◆ Your instructions: Repeat word for word every line of the data below, from the first through the line containing "Carbon interstitial at", and stop there.

Stored data entries:

--*--

Calculated properties

Carbon interstitial at an ⟨a⟩ edge dislocation with (0001) glide plane in Ru (ruthenium) [No. 194] (b = 1/3⟨11-20⟩, ξ ∥ ⟨1-100⟩, gliding on (0001), periodic images of the defect 9.3 Å apart along the line) was studied in DFT (PBEsol), where its distance from C to its nearest atom (in the bulk) equals 1.99 Å and its Löwdin charge of C (in the bulk) equals -0.61 e.

Within DFT (PBEsol), interstitial C at the 1/2⟨111⟩ screw dislocation in W [Im-3m] (Burgers vector 1/2⟨111⟩, line along ⟨111⟩, one defect per 8.2 Å of line) is found to have a distance from C to its nearest atom (at the core) of 2.11 Å, a Löwdin charge of C (at the core) of -0.72 e, a distance of its best site from the core's centre of 1.4 Å and an excess Voronoi volume of its best site in the clean core of 2.8 %.

Substitutional C on the Si site at a perfect screw dislocation in Si (silicon) [No. 227] (Burgers vector 1/2⟨110⟩, line along ⟨110⟩, core structure: glide set, reconstructed with a double period, one defect per 15.4 Å of line) was studied in DFT (r2SCAN), where its distance from C to its nearest atom (at the core, charge 0) equals 1.96 Å, its Löwdin charge of C (at the core, charge 0) equals -0.79 e, its distance of its best site from the core's centre (charge 0) equals 4.1 Å and its excess Voronoi volume of its best site in the clean core (charge 0) equals -3.7 %.

C on Ga's site at the Ga core of the 90° Shockley partial in GaAs [F-43m] (Burgers vector 1/6⟨112⟩, line along ⟨110⟩, glide plane (111), core structure: glide set, with the double-period reconstruction, one defect per 16.0 Å of line) was studied in DFT (r2SCAN), where its distance from C to its nearest atom (at the core, charge +1) equals 2.05 Å, its Löwdin charge of C (at the core, charge +1) equals -0.53 e, its distance of its best site from the core's centre (charge +1) equals 3.1 Å and its excess Voronoi volume of its best site in the clean core (charge +1) equals 3.8 %.

C_i at the pure edge dislocation, b = (1/2)⟨110⟩, in Cu (copper) [No. 225] (b = 1/2⟨110⟩, line direction ⟨112⟩, slip plane (111), defect spacing of 8.7 Å along the line) was studied in DFT (PBEsol), where its distance from C to its nearest atom (in the bulk) equals 1.9 Å and its Löwdin charge of C (in the bulk) equals -1.38 e.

--*--

◆ Exercise response:
Calculated properties

Carbon interstitial at an ⟨a⟩ edge dislocation with (0001) glide plane in Ru (ruthenium) [No. 194] (b = 1/3⟨11-20⟩, ξ ∥ ⟨1-100⟩, gliding on (0001), periodic images of the defect 9.3 Å apart along the line) was studied in DFT (PBEsol), where its distance from C to its nearest atom (in the bulk) equals 1.99 Å and its Löwdin charge of C (in the bulk) equals -0.61 e.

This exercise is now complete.